### Aim of the task
Return the lines from the start of the data through the line with "Te 7.663 7.925 13.695". Include both of those lines and no others.

### Information shown
Content starts

Relaxed structures: amorphous As23Te41Se36

A learned potential made each cell by melting and quenching, and DFT then relaxed it at 0 K.

A cell of the glass, with its volume free (As22Se35Te40), relaxed in r2SCAN+rVV10:
97
Lattice="14.6649 0 0 0 14.6649 0 0 0 14.6649" pbc="T T T"
As 10.481 13.845 0.13
As 13.03 4.982 0.229
Te 11.653 9.812 0.178
Te 5.003 6.276 0.529
Se 4.407 12.694 0.594
Se 5.535 3.722 1.001
Te 9.091 5.97 1.313
Te 1.202 10.62 1.377
Te 2.386 3.469 1.55
Se 12.97 7.18 1.495
Se 7.199 0.721 1.64
As 6.627 12.956 1.695
Se 13.099 0.76 1.933
Te 13.214 11.283 1.993
Te 10.341 3.573 2.062
Se 0.05 3.837 2.139
Se 10.412 12.905 2.377
Se 6.148 10.127 2.545
Se 3.381 1.146 2.707
Se 8.482 9.94 2.776
Te 6.849 6.486 2.964
Te 1.691 14.03 3.086
Te 11.179 7.169 3.426
As 2.849 7.618 3.395
As 11.612 14.556 3.643
Se 2.137 9.988 3.702
As 6.498 0.918 3.936
As 11.984 4.615 3.894
Te 3.595 4.676 3.93
Se 5.796 13.272 3.941
Te 13.663 8.183 4.748
As 8.686 11.401 4.704
Te 1.244 6.049 4.788
Se 14.206 2.254 4.917
As 5.318 10.052 4.917
Se 8.741 0.758 4.962
Se 10.917 10.622 5.029
As 8.636 4.145 5.119
Se 4.655 7.691 5.057
Se 8.462 6.523 5.178
Te 12.862 12.72 5.267
Te 0.542 14.56 5.618
Se 10.922 4.141 5.947
Te 3.276 2.263 6.122
Se 7.347 9.944 6.195
Te 3.031 12.343 6.202
Te 4.561 14.576 6.926
As 8.132 1.183 7.249
Te 13.803 3.215 7.232
Se 7.725 3.587 7.292
Te 13.425 9.036 7.388
As 9.94 8.233 7.604
Se 10.472 0.918 7.902
Te 1.824 3.32 8.224
Te 3.831 10.609 8.313
Te 9.939 10.779 8.49
Se 7.97 7.332 8.697
Te 0.762 7.618 8.67
Se 14.331 13.437 8.875
Te 5.924 12.284 9.087
Se 11.324 6.991 9.196
Se 3.882 6.381 9.252
Te 14.443 5.4 9.977
As 10.109 1.796 10.111
Te 1.926 13.611 10.064
As 4.405 4.189 10.158
Te 7.876 10.708 10.333
Se 6.847 4.314 10.383
As 9.346 6.581 10.516
Te 12.736 1.802 10.717
Te 4.999 8.135 10.734
Te 12.625 13.044 10.736
Te 5.916 1.111 10.754
Te 12.727 10.275 10.763
Te 1.729 1.389 11.324
Se 9.539 14.409 11.262
Se 2.132 10.443 11.738
Se 4.874 13.747 11.973
As 13.42 6.745 12.071
Te 9.794 8.73 12.097
Se 3.634 4.535 12.405
As 2.926 8.299 12.381
As 7.798 0.701 12.616
As 7.118 4.469 12.789
Se 11.599 5.381 12.817
Te 14.501 10.08 12.919
Se 8.851 2.832 13.114
As 5.232 2.977 13.383
Te 12.446 1.91 13.451
Te 6.192 10.33 13.55
Se 10.327 11.773 13.597
Te 7.663 7.925 13.695
Se 0.286 5.889 13.781
Te 1.734 0.531 13.943
As 4.381 0.14 14.129
Se 4.144 9.034 14.405
As 12.941 14.126 14.555

A cell of the glass, with its volume free (As24Se37Te42), relaxed in r2SCAN+rVV10:
103
Lattice="14.9714 0 0 0 14.9714 0 0 0 14.9714" pbc="T T T"
Se 1.561 8.914 0.043
As 3.265 12.324 0.004
Te 2.038 0.302 0.092
Se 7.49 1.662 0.054
Te 10.959 9.855 0.249
As 1.574 5.586 0.451
As 6.844 11.127 0.572
Te 13.969 12.256 0.698
Te 9.979 13.794 0.695
Se 9.828 4.9 0.846
Se 5.436 13.118 0.775
Te 14.64 3.711 0.91
Se 3.723 4.652 0.999
Se 12.983 8.717 1.397
Se 1.478 1.865 2.031
Te 7.052 3.302 1.969
As 10.759 11.726 2.12
Se 2.197 12.013 2.167
As 1.726 8.847 2.477
Se 1.14 6.48 2.646
Te 8.243 11.181 2.852
Te 13.818 0.481 2.966
Te 4.325 8.945 2.963
Te 5.1 1.562 3.086
As 12.031 8.066 3.53
Se 12.495 5.705 3.636
As 4.093 11.49 3.565
Te 6.804 14.341 3.625
As 10.15 1.159 3.721
Te 5.138 5.643 4.25
Se 11.78 14.4 4.214
Te 10.234 4.904 4.768
Te 8.103 7.634 4.75
Te 3.533 3.524 4.856
Se 13.972 8.49 4.889
Te 0.199 1.78 5.102
Te 14.055 11.028 5.066
Se 8.519 0.253 5.268
Se 11.164 2.597 5.364
Se 2.601 11.295 5.482
As 2.717 13.696 5.787
Te 1.21 5.099 5.976
Te 11.435 11.334 6.046
Se 7.443 3.747 6.106
As 6.63 6.015 6.53
Te 5.448 9.01 6.742
Te 8.228 9.422 6.865
Te 0.424 14.087 7.023
Se 6.111 13.039 7.128
Te 2.525 7.246 7.185
Se 11.319 9.12 7.258
As 14.182 2.238 7.649
Se 12.771 4.126 7.821
Se 4.224 1.058 7.934
Se 1.346 3.297 7.946
As 3.893 13.603 7.957
As 8.651 3.88 8.218
Te 4.702 4.671 8.444
Te 0.484 8.761 8.422
As 6.536 0.66 8.509
Se 8.682 6.144 8.506
Se 9.021 12.07 8.75
Se 0.745 12.185 8.825
Te 11.761 14.591 8.875
Te 4.213 10.017 8.996
As 14.676 6.379 9.189
As 12.538 9.254 9.388
As 6.629 12.19 9.437
Te 11.021 2.785 9.46
Se 12.363 6.9 9.7
Se 12.412 12.273 9.795
Te 6.675 2.976 10.013
Se 6.276 14.328 10.522
Se 4.549 6.08 10.575
Se 7.49 8.443 10.646
Te 2.15 1.851 10.731
As 10.272 11.838 10.833
Te 13.031 1.098 10.879
As 0.365 13.37 10.925
As 6.951 6.122 11.11
Se 10.78 9.497 11.066
As 5.356 9.208 11.338
Te 8.975 1.576 11.378
Se 0.707 6.332 11.41
Se 2.517 14.421 11.486
As 14.048 4.722 12.133
Se 10.037 5.455 12.086
Se 5.991 11.335 12.199
Se 0.812 11.366 12.175
Te 0.511 2.604 13.04
Te 11.457 0.019 13.104
As 8.947 3.532 13.214
Te 13.484 10.871 13.304
Te 4.232 3.837 13.573
Te 6.472 6.256 13.768
Te 8.505 12.241 13.828
Te 5.065 1.283 14.126
As 10.334 6.608 14.178
Te 3.772 9.789 14.192
Se 13.54 5.64 14.267
Se 8.282 7.94 14.403
Te 14.256 14.668 14.359
Te 10.941 2.657 14.689

A cell of the glass, with its volume free (As22Se35Te40), relaxed in r2SCAN+rVV10:
97
Lattice="14.6005 0 0 0 14.6005 0 0 0 14.6005" pbc="T T T"
Te 7.514 0.046 0.1
Se 7.603 9.268 0.234
Se 13.33 7.585 0.28
Te 0.56 10.648 0.724
Se 0.64 5.187 1.014
Se 2.772 11.866 1.135
As 9.655 4.478 1.358
As 6.247 6.068 1.419
Te 1.025 1.097 1.523
Se 4.096 5.167 2.083
Te 4.31 2.62 2.218
Se 7.452 4.147 2.279
Te 9.597 12.011 2.301
As 6.866 9.778 2.44
Se 4.656 8.795 2.496
Se 10.43 2.601 2.645
As 12.826 3.146 2.799
Se 10.602 9.397 2.773
Te 8.017 14.385 2.771
As 13.771 14.402 2.815
As 3.344 10.746 3.17
Te 5.503 12.358 3.38
Se 4.14 14.522 3.683
Te 8.229 7.973 3.827
Te 12.786 5.501 3.935
Se 0.49 12.958 4.195
Se 13.21 1.476 4.506
Te 13.761 9.208 4.556
Te 11.162 12.707 4.703
As 11.307 10.01 4.984
Te 1.746 3.646 5.085
Te 5.835 6.926 5.066
Te 10.117 5.21 5.17
Te 7.606 2.151 5.532
Te 2.222 14.329 5.544
Te 8.307 11.678 5.83
Te 4.256 3.713 6.145
Te 9.979 0.996 6.47
As 10.884 7.287 6.632
As 4.502 11.828 6.604
Te 7.496 5.563 6.826
Se 3.041 9.918 6.827
Se 6.332 10.279 6.834
As 6.209 0.396 7.002
Te 0.462 5.268 6.984
Se 14.301 9.007 7.031
As 0.933 11.087 7.158
Te 11.529 3.249 7.404
Se 4.164 1.576 7.645
Se 8.717 7.727 7.636
Te 12.057 12.735 7.608
Se 0.246 14.472 7.671
Te 9.677 11.513 8.294
Se 12.023 6.389 8.641
Se 4.309 13.015 8.729
Te 3.227 6.238 8.766
Te 7.805 0.73 9.139
Te 1.033 4.03 9.341
Te 13.269 2.152 9.375
Se 0.81 11.258 9.553
As 1.231 13.665 9.696
Te 5.778 7.154 9.819
Te 8.731 4.219 9.901
As 10.66 7.961 9.884
Se 1.918 8.18 9.855
Te 5.96 3.947 10.264
Se 6.866 10.713 10.31
As 4.434 11.144 10.305
Se 6.107 1.4 10.934
Se 13.859 14.103 11.093
Te 12.511 9.198 11.346
Te 9.424 6.349 11.607
Te 11.858 3.113 11.673
Se 9.992 0.303 11.843
As 11.131 12.687 11.784
Se 0.969 7.371 11.855
As 7.393 12.26 12.035
Se 4.171 12.678 12.134
Se 13.279 5.232 12.182
As 6.459 7.853 12.369
As 0.935 2.882 12.504
Se 2.594 1.188 12.59
Se 2.932 6.227 12.692
Se 0.642 10.847 12.81
Se 9.414 11.244 12.801
Se 4.425 9.142 12.895
As 14.546 13.187 13.237
Te 6.105 5.446 13.424
Te 9.247 3.273 13.612
Te 11.348 8.735 13.796
Te 5.68 11.176 13.86
Se 12.246 12.721 13.907
As 2.261 4.361 14.073
As 10.028 0.804 14.206
Te 4.628 1.799 14.167
Te 13.716 1.869 14.155
As 13.005 5.19 14.583

A cell of the glass, with its volume free (As24Se37Te42), relaxed in r2SCAN+rVV10:
103
Lattice="14.9088 0 0 0 14.9088 0 0 0 14.9088" pbc="T T T"
Se 7.289 9.703 0.128
As 13.612 12.587 0.142
Te 4.377 13.682 0.468
Te 13.971 5.953 0.656
As 7.709 7.416 0.655
Se 3.717 11.143 0.763
Se 8.328 4.139 1.038
Te 5.832 3.761 1.194
Te 11.283 6.265 1.239
As 14.05 9.291 1.233
Te 12.433 14.676 1.313
Te 7.691 0.137 1.539
Te 5.498 7.018 2.035
As 2.046 1.573 2.107
Se 13.835 11.493 2.304
Se 1.387 14.16 2.281
Se 11.063 8.622 2.398
Te 9.946 2.48 2.451
As 6.88 11.918 2.578
Se 2.025 4.995 2.686
Se 14.736 2.237 2.818
Se 0.793 8.491 2.845
Te 9.568 12.159 2.906
As 14.876 6.203 3.119
As 14.201 14.834 3.333
Se 8.422 6.47 3.743
Se 6.454 10.105 4.112
Se 2.814 11.123 4.128
Se 5.766 13.489 4.065
Se 3.234 1.946 4.307
Se 11.177 3.861 4.324
As 9.724 8.431 4.426
Te 9.282 0.613 4.567
As 2.419 4.09 4.962
Te 6.257 3.795 5.185
Te 14.243 9.97 5.322
As 4.919 11.57 5.296
Se 0.098 3.612 5.595
Te 10.124 11.501 5.572
As 7.961 5.625 5.936
Se 11.332 7.537 5.97
As 10.463 2.458 6.161
As 1.717 10.7 6.216
Te 1 14.1 6.331
Se 12.389 0.981 6.445
Se 2.723 8.487 6.475
Te 6.235 7.429 6.845
Se 3.54 14.396 6.771
Te 9.58 13.822 6.987
Te 14.759 5.571 7.163
Te 13.005 11.701 7.167
Se 8.206 9.02 7.283
Te 6.976 2.201 7.379
Se 7.086 13.404 7.529
As 9.887 7.354 7.965
Te 11.532 4.539 8.289
Te 4.188 5.131 8.346
As 1.965 7.784 8.646
Te 13.162 1.963 8.722
Te 2.678 2.87 8.789
As 7.546 4.298 8.914
Se 14.687 8.736 8.915
Te 0.245 14.617 8.92
Te 5.002 10.761 8.952
Te 3.923 13.332 9.069
Te 0.051 11.354 9.158
Se 11.05 8.682 9.558
Te 0.388 4.192 9.674
Se 9.665 3.795 9.911
Se 8.498 0.65 9.986
Se 9.391 11.939 9.957
As 7.455 13.365 9.963
Te 3.309 9.256 10.459
Te 12.34 6.539 10.758
As 5.119 5.575 10.865
Se 6.521 3.613 10.992
Se 7.189 9.161 11.164
Te 10.768 0.41 11.294
Te 13.011 11.455 11.479
Te 1.52 6.096 11.707
Te 8.715 7.228 11.855
Se 3.932 0.843 12.007
As 1.391 0.853 12.024
As 8.817 10.749 11.974
Se 3.428 4.527 12.209
As 14.471 9.341 12.223
Te 12.916 3.955 12.269
Se 13.557 0.057 12.491
Se 1.416 13.485 12.762
As 3.84 13.48 12.764
Se 12.635 7.972 12.936
Te 7.289 12.65 13.091
Te 10.465 4.207 13.488
Se 7.133 6.161 13.555
Te 10.038 1.402 13.705
As 13.564 1.829 14.051
Se 1.064 2.169 14.061
As 5.021 9.918 14.081
Te 11.575 11.18 14.053
Se 0.583 10.027 14.308
Te 6.01 1.338 14.586
Te 3.842 7.67 14.847
Te 9.437 13.249 14.842

A cell of the glass, with its volume free (As22Se35Te40), relaxed in r2SCAN+rVV10:
97
Lattice="14.6096 0 0 0 14.6096 0 0 0 14.6096" pbc="T T T"
Se 2.626 1.237 0.25
As 8.538 9.007 0.292
As 0.546 2.603 0.514
As 2.254 10.347 0.556
Te 10.842 13.438 0.657
Te 6.299 2.603 1.105
Te 13.395 0.057 1.318
Se 12.951 4.689 1.429
Te 0.37 6.306 1.412
As 1.945 13.798 1.356
As 13.318 11.13 1.491
Te 11.951 8.842 1.715
Se 7.787 7.565 2.09
Se 4.131 12.941 2.205
Se 0.867 10.54 2.501
Te 4.015 3.484 2.559
Te 9.365 5.475 2.609
Te 3.283 7.689 2.722
Te 10.834 2.653 2.87
Te 7.219 14.597 3.102
Te 9.21 11.666 3.309
Te 6.628 10.585 3.398
Se 12.584 12.295 3.499
Se 1.128 3.684 3.803
Te 5.063 5.763 3.76
As 10.364 9.274 3.779
As 3.091 13.066 4.396
Se 0.309 0.057 4.62
Se 1.526 7.269 4.551
Te 9.026 1.452 4.661
As 1.833 1.916 5.094
Te 10.103 6.052 5.22
Te 12.342 10.32 5.197
Se 6.985 8.901 5.284
Se 3.886 10.988 5.291
Te 11.915 3.06 5.409
As 6.506 13.372 5.418
Se 4.483 0.054 5.584
Te 12.628 0.396 5.734
Te 6.632 3.563 5.715
Te 12.666 7.148 5.745
Se 2.589 7.912 6.538
Te 4.254 4.657 6.739
Se 7.578 0.194 7.038
Te 1.965 10.354 6.968
As 7.511 10.502 7.055
Te 9.912 13.555 7.461
Te 0.799 2.262 7.57
As 8.238 4.619 7.599
Se 9.515 9.291 7.784
As 1.239 4.828 7.89
Se 2.076 13.505 7.975
Te 13.314 5.679 8.095
Se 6.87 6.545 8.13
Te 12.88 12.546 8.248
As 3.441 1.414 8.695
Se 6.038 9.835 8.785
Te 4.328 12.125 8.901
Se 4.334 3.656 9.165
As 8.364 7.961 9.451
Te 7.633 3.06 9.627
Te 14.313 8.122 9.736
Te 10.311 2.323 9.787
Se 10.285 6.451 9.811
Te 5.759 14.382 9.803
Se 9.863 14.427 9.842
Se 13.569 14.437 9.798
Te 11.708 10.72 10.122
Te 3.496 7.461 10.169
As 1.254 13.58 10.206
Te 0.775 4.307 10.425
Se 2.306 1.079 10.839
As 1.28 6.698 11.356
Te 0.862 10.174 11.591
As 11.048 7.743 11.719
As 5.477 6.884 11.845
Te 8.369 11.178 11.888
Se 13.201 11.421 12.018
Se 6 10.312 12.185
Se 5.119 4.54 12.392
Te 5.297 0.531 12.503
Se 12.555 6.053 12.56
Se 8.504 3.709 12.754
Se 11.365 14.133 12.818
Se 13.99 2.339 13.004
Te 7.986 0.534 13.087
Te 8.822 7.175 13.057
As 13.721 14.57 13.284
Se 0.76 8.877 13.835
Se 1.895 12.442 13.957
Se 8.246 12.709 13.971
Se 4.769 7.612 14.072
Se 10.328 3.46 14.248
As 6.748 4.693 14.19
Te 1.787 4.786 14.182
As 6.062 9.597 14.488
As 11.235 5.733 14.596

A cell of the glass, with its volume free (As24Se37Te42), relaxed in r2SCAN+rVV10:
103
Lattice="14.9295 0 0 0 14.9295 0 0 0 14.9295" pbc="T T T"
As 13.433 1.254 0.093
Te 9.324 9.65 0.128
Te 13.786 10.181 0.498
Se 2.936 12.497 0.456
Te 5.96 14.739 0.619
Se 13.197 13.911 0.818
Se 3.261 1.333 0.867
Se 1.14 6.865 1.044
Te 1.142 2.792 1.181
Te 10.038 5.302 1.207
Se 6.937 5.64 1.238
As 5.264 12.258 1.22
Te 12.451 6.727 1.435
As 9.99 0.766 1.821
Se 11.992 2.149 1.822
As 2.132 14.336 1.798
Se 7.441 9.495 1.955
As 10.809 10.583 2.125
As 5.186 5.092 2.831
Se 8.521 2.13 3.183
As 8.543 7.689 3.237
Te 8.884 11.96 3.239
Te 6.645 0.387 3.296
Se 4.768 7.348 3.443
Se 10.809 8.629 3.522
Se 1.864 10.243 3.461
Se 3.612 13.702 3.593
As 0.928 3.067 3.828
As 12.468 4.787 3.876
Se 10.181 4.853 4.246
As 0.322 8.488 4.155
Te 10.868 13.685 4.186
Se 14.597 1.06 4.448
Se 3.134 2.46 4.484
Se 6.528 4.699 4.84
Te 5.199 10.871 4.917
Se 1.917 6.994 5.31
As 2.68 0.192 5.398
Te 12.51 2.217 5.389
Se 13.138 6.432 5.525
Se 7.929 8.182 5.498
As 14.688 11.961 5.484
As 5.886 6.853 5.688
As 2.764 10.368 5.707
Se 14.359 9.653 6.117
Se 4.743 14.772 6.574
Se 1.813 12.445 6.665
Te 10.875 12.372 6.66
Se 0.512 4.135 6.868
Se 11.152 8.66 7.239
Te 8.225 2.642 7.308
As 11.48 6.323 7.317
As 0.573 6.617 7.326
Se 4.174 3.708 7.471
Te 13.392 12.984 7.544
Se 8.52 14.852 7.502
Te 5.968 10.693 7.579
Te 13.406 2.796 7.999
Te 7.413 5.577 8.063
Se 1.665 1.099 8.275
Te 3.922 8.859 8.328
As 2.109 3.514 8.727
As 3.934 0.518 8.8
Se 2.26 6.557 9.049
Te 9.447 9.286 9.095
As 9.871 3.37 9.249
As 5.387 4.593 9.386
Se 11.09 1.299 9.565
Te 13.017 6.25 9.589
Se 3.33 13.348 9.785
As 8.994 14.913 9.805
As 6.486 2.392 9.903
Te 14.57 8.483 10.111
Te 6.02 12.613 10.191
As 10.176 12.706 10.176
Te 6.036 8.449 10.388
Se 14.533 3.084 10.994
Se 8.321 3.362 11.121
Te 12.866 10.397 11.109
Se 8.369 11.475 11.125
Te 9.98 7.454 11.208
As 13.91 0.821 11.388
Te 2.607 2.731 11.811
Te 2.803 5.559 12.005
Te 3.711 8.754 11.974
Te 5.226 1.846 12.238
Te 4.414 12.757 12.472
Te 12.142 4.137 12.637
Te 11.143 13.355 12.588
Te 7.611 7.69 12.742
Se 11.886 1.372 12.864
Se 0.652 0.278 13.052
Te 12.053 9.01 13.35
Se 9.951 5.263 13.512
Te 8.588 13.922 13.727
Te 14.676 12.867 13.856
Se 5.951 11.231 14.085
Te 6.239 3.883 14.32
Te 9.039 1.625 14.426
Te 4.829 8.186 14.415
Te 14.247 5.5 14.519
Te 3.821 5.379 14.607
Te 1.345 9.123 14.84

Content ends

### Your response
Relaxed structures: amorphous As23Te41Se36

A learned potential made each cell by melting and quenching, and DFT then relaxed it at 0 K.

A cell of the glass, with its volume free (As22Se35Te40), relaxed in r2SCAN+rVV10:
97
Lattice="14.6649 0 0 0 14.6649 0 0 0 14.6649" pbc="T T T"
As 10.481 13.845 0.13
As 13.03 4.982 0.229
Te 11.653 9.812 0.178
Te 5.003 6.276 0.529
Se 4.407 12.694 0.594
Se 5.535 3.722 1.001
Te 9.091 5.97 1.313
Te 1.202 10.62 1.377
Te 2.386 3.469 1.55
Se 12.97 7.18 1.495
Se 7.199 0.721 1.64
As 6.627 12.956 1.695
Se 13.099 0.76 1.933
Te 13.214 11.283 1.993
Te 10.341 3.573 2.062
Se 0.05 3.837 2.139
Se 10.412 12.905 2.377
Se 6.148 10.127 2.545
Se 3.381 1.146 2.707
Se 8.482 9.94 2.776
Te 6.849 6.486 2.964
Te 1.691 14.03 3.086
Te 11.179 7.169 3.426
As 2.849 7.618 3.395
As 11.612 14.556 3.643
Se 2.137 9.988 3.702
As 6.498 0.918 3.936
As 11.984 4.615 3.894
Te 3.595 4.676 3.93
Se 5.796 13.272 3.941
Te 13.663 8.183 4.748
As 8.686 11.401 4.704
Te 1.244 6.049 4.788
Se 14.206 2.254 4.917
As 5.318 10.052 4.917
Se 8.741 0.758 4.962
Se 10.917 10.622 5.029
As 8.636 4.145 5.119
Se 4.655 7.691 5.057
Se 8.462 6.523 5.178
Te 12.862 12.72 5.267
Te 0.542 14.56 5.618
Se 10.922 4.141 5.947
Te 3.276 2.263 6.122
Se 7.347 9.944 6.195
Te 3.031 12.343 6.202
Te 4.561 14.576 6.926
As 8.132 1.183 7.249
Te 13.803 3.215 7.232
Se 7.725 3.587 7.292
Te 13.425 9.036 7.388
As 9.94 8.233 7.604
Se 10.472 0.918 7.902
Te 1.824 3.32 8.224
Te 3.831 10.609 8.313
Te 9.939 10.779 8.49
Se 7.97 7.332 8.697
Te 0.762 7.618 8.67
Se 14.331 13.437 8.875
Te 5.924 12.284 9.087
Se 11.324 6.991 9.196
Se 3.882 6.381 9.252
Te 14.443 5.4 9.977
As 10.109 1.796 10.111
Te 1.926 13.611 10.064
As 4.405 4.189 10.158
Te 7.876 10.708 10.333
Se 6.847 4.314 10.383
As 9.346 6.581 10.516
Te 12.736 1.802 10.717
Te 4.999 8.135 10.734
Te 12.625 13.044 10.736
Te 5.916 1.111 10.754
Te 12.727 10.275 10.763
Te 1.729 1.389 11.324
Se 9.539 14.409 11.262
Se 2.132 10.443 11.738
Se 4.874 13.747 11.973
As 13.42 6.745 12.071
Te 9.794 8.73 12.097
Se 3.634 4.535 12.405
As 2.926 8.299 12.381
As 7.798 0.701 12.616
As 7.118 4.469 12.789
Se 11.599 5.381 12.817
Te 14.501 10.08 12.919
Se 8.851 2.832 13.114
As 5.232 2.977 13.383
Te 12.446 1.91 13.451
Te 6.192 10.33 13.55
Se 10.327 11.773 13.597
Te 7.663 7.925 13.695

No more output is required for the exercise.